**Work to be completed**
Of all the lines below, output only those starting at the one with "O 1.594 2.156 5.545" and ending at the one with "O 4.636 8.173 9.493", both ends included, exactly as written.

[Saved data entries]
O 10.159 8.812 16.232
O 9.222 0.725 16.275
O 2.884 3.671 16.336
Ge 0.72 7.418 16.359
Hf 7.678 1.909 16.522
O 9.556 6.355 16.567
O 5.749 3.269 16.745
Ge 7.902 7.077 16.729
O 5.934 0.525 16.756
O 2.254 8.322 16.814
O 7.435 5.681 17.727
O 1.215 6.043 17.669
O 7.798 8.578 17.704
Hf 9.401 4.568 17.756
Hf 9.508 9.908 17.828
O 0.867 0.457 18.036
O 0.535 3.315 18.001
Hf 2.337 4.327 18.128
O 4.231 5.267 18.1
O 7.767 0.595 18.283
Hf 6.028 9.713 18.294
O 4.013 10.468 18.287
O 7.888 3.254 18.354
Hf 6.079 4.335 18.477
O 5.159 7.943 18.501
Hf 2.241 9.428 18.497
O 0.255 8.492 18.839
O 2.687 2.685 19.325
O 5.785 2.618 19.603
O 9.751 5.536 19.633
Hf 4.174 1.377 19.746
Hf 0.701 1.724 19.681
Hf 4.231 6.634 19.658
Hf 0.775 6.774 19.699
O 2.623 7.939 19.77
Hf 7.94 1.815 19.858
O 9.537 0.274 20.015
O 2.4 5.392 20.043
O 5.914 0.034 20.129
O 2.352 0.265 20.22
O 9.608 2.793 20.16
O 5.808 5.416 20.171
O 0.696 1.335 21.802
O 4.203 1.331 21.796
O 7.708 1.331 21.797
O 0.706 6.587 21.81
O 4.212 6.586 21.802
O 7.707 6.584 21.805
O 0.704 4.061 22
O 4.207 4.058 21.987
O 7.706 4.056 21.996
O 0.702 9.306 22.002
O 4.203 9.306 21.995
O 7.706 9.303 21.998
Hf 2.457 5.176 22.286
Hf 5.957 5.175 22.284
Hf 9.454 5.176 22.292
Hf 2.453 10.423 22.285
Hf 5.955 10.42 22.279
Hf 9.453 10.423 22.286
Hf 0.703 2.588 23.386
Hf 4.205 2.588 23.378
Hf 7.703 2.583 23.383
Hf 0.704 7.839 23.396
Hf 4.205 7.837 23.389
Hf 7.704 7.836 23.392
O 5.955 1.292 23.748
O 2.452 1.296 23.753
O 9.45 1.293 23.759
O 2.458 3.736 23.808
O 5.952 3.734 23.809
O 9.452 3.735 23.816
O 2.463 6.545 23.761
O 5.956 6.542 23.762
O 9.454 6.544 23.767
O 2.454 8.988 23.816
O 5.954 8.986 23.812
O 9.452 8.987 23.82

A slab (Ba4Ge4Hf24O108Si24), relaxed in r2SCAN:
164
Lattice="10.5 0 0 0 10.5 0 0 0 29" pbc="T T F"
O 4.267 8.167 5.023
O 5.078 5.465 5.077
O 4.216 2.88 5.152
O 3.462 0.288 5.266
O 1.594 2.156 5.545
O 9.48 2.924 5.463
O 6.843 3.628 5.516
Si 5.203 6.975 5.702
O 1.657 8.867 5.662
Si 3.172 1.799 5.822
Si 5.261 3.991 5.777
O 6.788 7.422 5.805
Si 3.259 9.254 5.774
O 10.28 0.239 5.899
O 8.656 5.58 5.986
O 9.494 8.159 6.035
Si 0.085 1.847 6.095
Si 8.335 3.964 6.09
Si 0.212 9.227 6.386
Si 8.275 7.118 6.466
O 4.516 6.729 7.142
O 3.715 9.208 7.344
O 3.427 1.845 7.434
O 4.916 3.97 7.389
O 1.033 4.577 7.548
O 0.013 2.103 7.696
O 8.313 3.641 7.671
O 0.502 9.185 8.004
O 8.092 7.309 8.087
Si 3.869 7.798 8.142
Si 4.4 2.756 8.362
O 7.137 9.914 8.431
Si 9.313 2.744 8.564
O 2.362 7.375 8.57
O 5.733 1.923 8.757
Si 0.656 4.856 9.002
Si 6.916 0.884 9.127
Si 0.91 7.879 9.065
O 8.425 1.562 9.195
Si 7.799 8.559 9.161
O 0.098 6.449 9.274
O 4.636 8.173 9.493
O 9.875 3.832 9.641
O 3.81 3.256 9.754
O 9.19 8.771 9.927
O 1.645 4.559 10.275
O 6.844 7.946 10.34
O 1.214 8.381 10.64
Ba 0.01 0.377 10.653
O 6.75 0.582 10.665
Si 2.552 3.311 10.784
Si 5.22 8.091 11.033
O 1.968 1.87 11.104
Ba 8.659 6.199 11.104
O 5.223 6.478 11.524
O 3.636 8.453 11.745
Si 2.141 7.995 11.957
Si 6.531 0.191 12.17
O 3.075 3.915 12.236
O 5.821 9.265 12.162
O 2.031 6.435 12.449
O 6.211 4.191 12.564
O 5.637 1.46 12.737
O 7.954 0.395 12.925
Si 5.601 5.71 12.874
O 9.832 2.706 13.193
Si 2.706 5.155 13.178
O 1.433 8.889 13.159
O 10.247 0.256 13.45
Si 6.109 2.839 13.502
O 9.383 5.497 13.623
O 6.741 6.565 13.601
Ba 3.211 0.782 13.69
Si 8.951 1.39 13.798
O 4.199 5.543 13.821
Ge 10.298 4.137 14.124
Si 0.135 9.291 14.092
O 9.499 8.18 14.19
O 7.545 2.486 14.26
O 1.587 4.629 14.329
O 4.939 3.08 14.543
O 4.452 9.429 14.857
Hf 8.247 6.742 14.994
O 1.428 2.092 15.197
O 9.185 1.3 15.471
O 7.1 4.828 15.64
O 0.69 9.758 15.6
O 7.058 8.182 15.821
Ge 5.324 8.349 15.776
O 10.001 3.951 15.873
Ge 0.392 0.939 15.98
Hf 5.13 4.536 15.974
O 4.758 6.651 16.134
Hf 7.922 2.999 16.459
O 3.441 3.312 16.616
Hf 1.501 3.621 16.681
O 9.138 6.713 16.834
O 6.047 2.693 16.927
O 3.332 0.876 17.534
O 0.57 1.698 17.558
O 2.427 5.429 17.589
O 5.127 8.774 17.596
O 8.387 1.523 17.935
O 2.742 8.422 17.938
O 5.024 4.791 18.02
O 7.955 4.356 18.061
Hf 4.124 6.782 18.122
Hf 4.377 2.505 18.271
Ge 3.946 9.971 18.338
Hf 9.548 5.607 18.363
O 0.426 4.05 18.47
Ba 7.596 8.523 18.554
O 5.43 0.579 18.891
Hf 9.97 1.245 19.299
O 5.767 6.784 19.28
O 0.372 9.948 19.268
O 0.53 6.653 19.369
Hf 7.058 1.528 19.548
Hf 1.926 4.973 19.512
Hf 6.621 5.008 19.503
Hf 1.563 8.448 19.558
O 5.855 3.108 19.745
O 3.069 3.286 19.674
O 8.355 6.258 19.818
O 3.115 6.588 19.945
O 3.24 9.782 19.958
O 8.45 10.487 19.956
O 8.74 2.784 20.067
O 1.938 1.331 21.601
O 7.187 1.328 21.601
O 1.938 4.829 21.602
O 7.185 4.83 21.602
O 1.937 8.33 21.6
O 7.188 8.326 21.6
O 4.465 1.33 21.802
O 9.717 1.327 21.8
O 4.465 4.833 21.801
O 9.715 4.825 21.802
O 4.466 8.331 21.799
O 9.716 8.328 21.798
Hf 3.355 3.081 22.085
Hf 8.604 3.076 22.086
Hf 3.354 6.582 22.086
Hf 8.605 6.577 22.085
Hf 3.355 10.079 22.085
Hf 8.606 10.078 22.085
Hf 0.694 1.326 23.188
Hf 5.94 1.329 23.188
Hf 0.691 4.825 23.188
Hf 5.94 4.83 23.189
Hf 0.69 8.326 23.187
Hf 5.943 8.329 23.187
O 1.989 3.077 23.558
O 4.795 3.082 23.613
O 7.235 3.078 23.557
O 10.047 3.075 23.613
O 1.989 6.58 23.559
O 4.798 6.582 23.612
O 7.239 6.581 23.56
O 10.048 6.576 23.61
O 1.989 10.078 23.558
O 4.797 10.079 23.612
O 7.238 10.081 23.557
O 10.047 10.076 23.612

A slab (Ba4Ge4Hf24O108Si24), relaxed in r2SCAN:
164
Lattice="10.5 0 0 0 10.5 0 0 0 30" pbc="T T F"
O 6.141 0.869 5.493
O 4.824 8.987 5.614
O 6.362 3.542 5.72
O 5.346 5.989 5.671
O 8.602 1.873 5.78
O 3.577 0.885 6.114
Si 7.016 2.098 6.12
Si 4.957 0.007 6.221
O 10.083 3.88 6.243
O 0.947 1.643 6.254
O 1.465 5.712 6.348
O 9.335 6.486 6.304
Si 5.143 7.518 6.281
Si 9.977 2.309 6.589
Si 5.979 4.816 6.65
Si 10.425 5.354 6.799
O 6.708 7.78 6.761
Si 2.174 0.802 6.934
O 1.809 9.721 6.906
O 3.753 7.246 7.144
Si 7.979 6.825 7.179
O 7.331 5.355 7.369
Si 2.366 6.455 7.498
O 6.782 2.084 7.733
O 5.356 10.391 7.819
O 5.014 4.557 7.93
O 1.222 7.476 8.043
O 9.706 1.882 8.135
Si 1.21 9.049 8.253
O 10.347 5.186 8.415
O 2.41 1.189 8.53
O 8.545 7.534 8.499
O 10.334 9.829 8.529
Si 6.513 0.741 8.59
O 2.702 5.34 8.625
O 7.905 10.429 8.608
Si 9.359 0.531 8.97
Si 4.13 4.897 9.246
O 2.141 9.314 9.556
Si 2.573 0.315 9.92
Si 9.779 4.96 9.973
O 6.256 1.164 10.116
O 4.251 3.504 10.054
Si 8.365 7.508 10.068
O 9.145 3.498 10.246
O 4.666 6.089 10.205
O 8.497 5.928 10.38
O 9.335 0.929 10.521
O 6.929 8.157 10.493
O 4.02 0.13 10.592
O 9.473 8.335 10.914
O 0.409 5.3 11.102
O 1.687 0.788 11.211
Si 5.323 0.72 11.327
Si 9.071 2.313 11.373
Si 4.043 3.365 11.644
O 2.454 3.213 11.739
Si 4.299 6.324 11.794
Si 6.526 8.413 12.034
O 2.944 6.992 12.126
Si 1.458 2.039 12.22
O 4.86 2.041 12.189
O 5.919 9.959 12.227
O 10.443 2.473 12.255
O 7.83 2.23 12.359
O 4.534 4.741 12.372
O 5.546 7.202 12.467
Si 9.505 8.397 12.559
Si 0.135 5.515 12.728
O 10.494 7.159 13.003
O 7.864 8.278 12.969
O 9.289 4.872 13.21
O 10.047 9.706 13.247
Ba 2.119 8.983 13.299
Ba 7.027 4.592 13.533
O 1.397 4.925 13.632
O 1.911 1.879 13.785
Ba 7.889 0.43 14.418
Ge 1.822 3.524 14.578
O 3.512 3.682 15.085
O 4.784 6.386 15.505
O 7.784 3.19 15.599
O 3.079 9.095 15.613
O 0.773 3.139 15.881
Ge 4.038 4.976 16.172
O 5.965 1.295 16.392
O 9.3 0.964 16.478
Hf 4.388 8.115 16.606
O 6.006 9.172 16.553
Ge 6.525 2.86 16.815
Hf 9.512 3.12 16.784
O 2.621 5.464 17.033
O 5.482 4.291 17.057
Ba 2.296 0.613 17.163
O 9.342 5.001 17.239
Hf 5.791 0 18.094
Ge 9.492 0.426 18.145
O 7.646 2.712 18.185
O 4.033 9.384 18.204
O 0.319 9.836 18.328
O 10.444 2.077 18.432
O 4.45 1.529 18.534

Relaxed point defects in Bi3NiGe2Sb3O18 (P321)

Each is one defect in a periodic cell, named by the atoms that it adds and removes. Nearby atoms may have rearranged, and its site needn't be the most stable one. Unless it was free, the lattice is the bulk crystal's, which may come from another functional.

O in place of one Sb atom (Bi9Ge6Ni3O55Sb8, charge -1), loosely relaxed in r2SCAN:
81
Lattice="8.8612 0 -5.0072 -4.4306 7.674 -5.0072 4.4306 7.674 5.0072" pbc="T T T"
O 4.396 9.182 -8.497
Ni 4.435 7.624 -7.458
O 7.437 6.014 -6.607
O 5.977 8.09 -6.472
O 5.856 3.189 -6.403
O 4.32 6.063 -6.405
O 3.212 8.512 -6.415
O -0.157 8.651 -6.442
O 4.36 11.225 -6.426
O 7.583 11.25 -6.387
Bi 5.906 5.063 -4.951
Bi 6.023 10.289 -4.991
Bi 1.346 7.638 -4.893
O -0.164 6.584 -3.854
O 3.177 11.832 -3.658
O 5.921 12.108 -3.67
O 4.325 4.132 -3.568
O 7.617 4.137 -3.562
O 1.491 4.415 -3.62
O 8.625 6.665 -3.624
O 3.14 6.793 -3.578
O 5.805 6.979 -3.566
O 4.332 9.221 -3.575
O -1.348 9.469 -3.638
O 8.734 11.772 -3.577
O 7.623 14.465 -3.557
O 5.898 1.889 -3.544
O 7.559 9.331 -3.532
O 1.384 9.546 -3.528
O -2.911 6.98 -3.378
Ge -0.031 5.211 -2.707
Ge 4.443 12.769 -2.579
Sb 7.449 2.504 -2.451
Ge 4.462 2.558 -2.481
Sb 2.952 5.143 -2.502
Ge 8.875 5.122 -2.509
Sb 7.335 7.646 -2.496
Ni 4.415 7.672 -2.508
Ge -0.119 10.136 -2.491
Sb 2.965 10.199 -2.538
Ge 8.873 10.216 -2.484
Sb 7.425 12.789 -2.505
O -1.981 7.417 -2.384
O 1.365 5.863 -1.561
O -0.277 3.78 -1.477
O 4.327 11.211 -1.503
O 5.853 13.431 -1.517
O 3.135 13.639 -1.521
O 1.469 0.659 -1.383
O 5.907 3.183 -1.391
O 3.195 3.507 -1.41
O 10.284 5.839 -1.439
O 7.566 5.995 -1.435
O 4.298 6.122 -1.439
O 5.819 8.326 -1.436
O 3.13 8.558 -1.446
O 8.689 8.635 -1.41
O 12.052 8.611 -1.393
O 1.499 10.953 -1.429
O 7.582 11.144 -1.414
O -0.101 13.838 -1.404
O -0.146 8.805 -1.265
Bi 1.33 7.763 -0.148
Bi 1.562 12.706 -0.117
Bi 5.86 5.128 0.027
Bi 10.368 7.706 -0.028
Bi 5.891 10.212 0.009
Bi 1.58 2.533 0.126
O 3.169 11.79 1.255
O 1.472 4.53 1.426
O 8.7 6.68 1.376
O 5.83 7.018 1.447
O 7.602 9.342 1.424
O 4.336 4.17 1.487
O 3.172 6.882 1.482
O 4.382 9.275 1.517
O 1.434 9.554 1.47
Sb 2.995 5.213 2.497
Ni 4.459 7.709 2.55
Sb 7.368 7.678 2.49
Sb 2.977 10.253 2.507

O in place of one Sb atom (Bi9Ge6Ni3O55Sb8, charge -3), loosely relaxed in r2SCAN:
81
Lattice="8.8612 0 -5.0072 -4.4306 7.674 -5.0072 4.4306 7.674 5.0072" pbc="T T T"
Ni 4.491 7.798 -7.484
O 1.485 5.85 -6.47
O 4.414 6.155 -6.538
O 3.069 8.555 -6.462
O 5.887 3.182 -6.435
O 4.254 11.241 -6.396
O 7.527 11.151 -6.403
O 5.692 8.426 -6.304
Bi 6.064 5.264 -5.207
Bi 5.843 10.091 -5.077
Bi 1.397 7.623 -4.897
O 0.014 6.395 -3.895
O 7.707 14.491 -3.67
O 8.739 1.648 -3.554
O 5.835 1.877 -3.559
O 4.289 4.1 -3.556
O 7.563 4.191 -3.55
O 8.613 6.674 -3.557
O -2.862 7.43 -3.621
O -1.348 9.285 -3.599
O 8.773 11.788 -3.593
O 3.183 11.856 -3.593
O 5.913 12.243 -3.607
O 1.479 4.296 -3.525
O 3.116 6.788 -3.543
O 5.793 6.995 -3.509
O 4.282 9.221 -3.504
O 7.535 9.327 -3.518
O 1.392 9.583 -3.452
O -1.685 7.879 -3.105
Ge -0.059 5.177 -2.579
Sb 7.457 12.875 -2.554
Sb 7.364 2.54 -2.472
Ge 4.406 2.559 -2.5
Sb 2.962 5.103 -2.513
Ge 8.824 5.119 -2.481
Ni 4.392 7.67 -2.459
Sb 7.315 7.679 -2.455
Sb 2.956 10.246 -2.453
Ge 8.848 10.227 -2.491
Ge 4.49 12.807 -2.534
Ge -0.062 10.128 -2.366
O -0.143 3.482 -1.475
O 1.408 5.751 -1.478
O -1.297 5.903 -1.5
O -0.086 13.732 -1.454
O 3.149 13.667 -1.482
O 4.225 0.987 -1.427
O 5.836 3.199 -1.395
O 3.157 3.478 -1.374
O 10.274 5.8 -1.438
O 7.536 6.015 -1.375
O 4.287 6.097 -1.408
O 5.786 8.333 -1.389
O 12.009 8.492 -1.443
O 3.101 8.577 -1.388
O 8.659 8.67 -1.372
O 1.479 11.033 -1.365
O 7.6 11.217 -1.439
O 4.337 11.255 -1.437
O -0.093 8.766 -1.224
Bi 1.325 7.676 -0.122
Bi 1.387 2.587 -0.048
Bi 5.844 5.077 0.016
Bi 10.394 7.655 0.03
Bi 5.919 10.253 0.023
Bi 1.579 12.811 0.009
O 3.155 11.743 1.338
O 4.22 4.005 1.444
O 1.4 4.485 1.431
O 8.699 6.707 1.406
O 3.172 6.756 1.446
O 5.836 6.958 1.442
O 4.33 9.175 1.433
O 7.548 9.318 1.423
O 1.398 9.492 1.466
Sb 2.954 5.108 2.501
Ni 4.435 7.62 2.5
Sb 7.349 7.668 2.498
Sb 2.963 10.15 2.483
O 5.827 8.33 3.569

O in place of one Sb atom (Bi9Ge6Ni3O55Sb8, charge +2, atomic moments summing to 2.6 μB), loosely relaxed in r2SCAN:
81
Lattice="8.8612 0 -5.0072 -4.4306 7.674 -5.0072 4.4306 7.674 5.0072" pbc="T T T"
O 4.392 9.206 -8.444
O 5.906 6.862 -8.269
Ni 4.452 7.67 -7.34
O 1.429 5.818 -6.476
O 5.879 3.203 -6.423
O 3.071 8.541 -6.372
O -0.128 8.645 -6.381
O 4.341 11.234 -6.414
O 7.579 11.191 -6.415
O 4.293 6.098 -6.312
O 5.658 8.305 -6.163
Bi 1.447 7.657 -4.964
Bi 5.973 10.356 -4.983
Bi 5.865 5.061 -4.94
O -0.073 6.642 -3.808
O 1.511 4.471 -3.658
O 8.674 6.682 -3.651
O 4.324 4.146 -3.552
O 7.614 4.156 -3.566
O 3.153 6.819 -3.606
O 5.816 6.99 -3.589
O 4.352 9.24 -3.62
O -1.394 9.407 -3.579
O 7.562 9.352 -3.589
O 1.41 9.517 -3.617
O 8.733 11.798 -3.566
O 3.163 11.859 -3.635
O 5.904 12.184 -3.61
O 5.88 1.898 -3.539
O 7.692 14.489 -3.513
Ge 0.033 5.142 -2.687
Sb 2.972 10.2 -2.562
Sb 7.416 2.536 -2.45
Ge 4.454 2.564 -2.458
Ge 8.878 5.129 -2.523
Sb 2.962 5.166 -2.494
O -1.812 7.079 -2.545
Ni 4.438 7.694 -2.539
Sb 7.359 7.669 -2.537
Ge -0.092 10.127 -2.539
Ge 8.877 10.236 -2.498
Ge 4.431 12.801 -2.535
Sb 7.436 12.826 -2.478
O -1.479 5.955 -1.724
O -0.153 3.668 -1.491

**Your solution**
O 1.594 2.156 5.545
O 9.48 2.924 5.463
O 6.843 3.628 5.516
Si 5.203 6.975 5.702
O 1.657 8.867 5.662
Si 3.172 1.799 5.822
Si 5.261 3.991 5.777
O 6.788 7.422 5.805
Si 3.259 9.254 5.774
O 10.28 0.239 5.899
O 8.656 5.58 5.986
O 9.494 8.159 6.035
Si 0.085 1.847 6.095
Si 8.335 3.964 6.09
Si 0.212 9.227 6.386
Si 8.275 7.118 6.466
O 4.516 6.729 7.142
O 3.715 9.208 7.344
O 3.427 1.845 7.434
O 4.916 3.97 7.389
O 1.033 4.577 7.548
O 0.013 2.103 7.696
O 8.313 3.641 7.671
O 0.502 9.185 8.004
O 8.092 7.309 8.087
Si 3.869 7.798 8.142
Si 4.4 2.756 8.362
O 7.137 9.914 8.431
Si 9.313 2.744 8.564
O 2.362 7.375 8.57
O 5.733 1.923 8.757
Si 0.656 4.856 9.002
Si 6.916 0.884 9.127
Si 0.91 7.879 9.065
O 8.425 1.562 9.195
Si 7.799 8.559 9.161
O 0.098 6.449 9.274
O 4.636 8.173 9.493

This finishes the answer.